EXERCISE GOAL -> After reading the entries below, copy word for word the lines from the first through the line containing "SnSi5C6, P3m1, -, DFT-PBEsol, -, theoretical", and stop there.

+++++

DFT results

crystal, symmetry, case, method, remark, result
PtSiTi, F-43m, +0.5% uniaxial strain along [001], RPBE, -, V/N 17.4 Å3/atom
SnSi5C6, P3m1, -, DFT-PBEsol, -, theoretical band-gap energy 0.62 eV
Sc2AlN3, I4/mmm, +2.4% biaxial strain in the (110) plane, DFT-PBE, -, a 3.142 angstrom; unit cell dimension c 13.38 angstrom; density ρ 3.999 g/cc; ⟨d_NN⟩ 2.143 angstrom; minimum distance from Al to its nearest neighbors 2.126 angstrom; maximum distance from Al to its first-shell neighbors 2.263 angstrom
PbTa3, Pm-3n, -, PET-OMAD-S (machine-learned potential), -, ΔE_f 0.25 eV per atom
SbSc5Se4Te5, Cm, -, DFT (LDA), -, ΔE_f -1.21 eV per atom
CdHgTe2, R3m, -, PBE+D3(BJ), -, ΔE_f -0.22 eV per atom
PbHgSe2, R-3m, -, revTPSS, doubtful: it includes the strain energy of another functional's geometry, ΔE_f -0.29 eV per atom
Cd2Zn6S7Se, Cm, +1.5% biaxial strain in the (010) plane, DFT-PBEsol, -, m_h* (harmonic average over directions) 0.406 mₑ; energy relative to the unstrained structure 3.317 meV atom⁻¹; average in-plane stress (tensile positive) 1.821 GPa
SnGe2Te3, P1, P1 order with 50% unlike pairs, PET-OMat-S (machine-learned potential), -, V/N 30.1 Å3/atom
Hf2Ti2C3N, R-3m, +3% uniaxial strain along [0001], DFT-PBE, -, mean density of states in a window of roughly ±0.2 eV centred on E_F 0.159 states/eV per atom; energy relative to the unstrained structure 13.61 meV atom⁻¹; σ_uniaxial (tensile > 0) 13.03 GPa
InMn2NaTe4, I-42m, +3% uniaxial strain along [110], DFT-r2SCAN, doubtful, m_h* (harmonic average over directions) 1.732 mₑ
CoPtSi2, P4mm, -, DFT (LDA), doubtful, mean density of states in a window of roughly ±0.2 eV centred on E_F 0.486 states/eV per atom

+++++

EXPECTED OUTPUT ->
DFT results

crystal, symmetry, case, method, remark, result
PtSiTi, F-43m, +0.5% uniaxial strain along [001], RPBE, -, V/N 17.4 Å3/atom
SnSi5C6, P3m1, -, DFT-PBEsol, -, theoretical band-gap energy 0.62 eV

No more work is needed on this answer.